### Your instructions
Type out every line of the data again, exactly.

### Supplied information
Compound; Symmetry; System; Functional; Remark; Result; expt.
lithium magnesium bismuth oxide (Li3Mg2BiO6); C2/m; -; PBEsol; without LO-TO splitting; ω_max(Γ) 567 cm-1; -
tantalum niobium antimonide (TaNb2Sb3); Imm2; at a pressure of 6 GPa; HSE06; -; calculated bandgap 0.00 eV; -
potassium sodium iridium hydride (K2NaIrH6); Fm-3m; -0.8% equibiaxial strain in (110); r2SCAN; -; volume 12.7 A^3/atom; -
cassiterite (stannic oxide); -; uniaxial strain ε = +2.4% along [100]; TASK; -; calculated lowest direct bandgap 2.668 eV; unstrained SnO2 (P42/mnm): band gap 3.54 eV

### Answer
Compound; Symmetry; System; Functional; Remark; Result; expt.
lithium magnesium bismuth oxide (Li3Mg2BiO6); C2/m; -; PBEsol; without LO-TO splitting; ω_max(Γ) 567 cm-1; -
tantalum niobium antimonide (TaNb2Sb3); Imm2; at a pressure of 6 GPa; HSE06; -; calculated bandgap 0.00 eV; -
potassium sodium iridium hydride (K2NaIrH6); Fm-3m; -0.8% equibiaxial strain in (110); r2SCAN; -; volume 12.7 A^3/atom; -
cassiterite (stannic oxide); -; uniaxial strain ε = +2.4% along [100]; TASK; -; calculated lowest direct bandgap 2.668 eV; unstrained SnO2 (P42/mnm): band gap 3.54 eV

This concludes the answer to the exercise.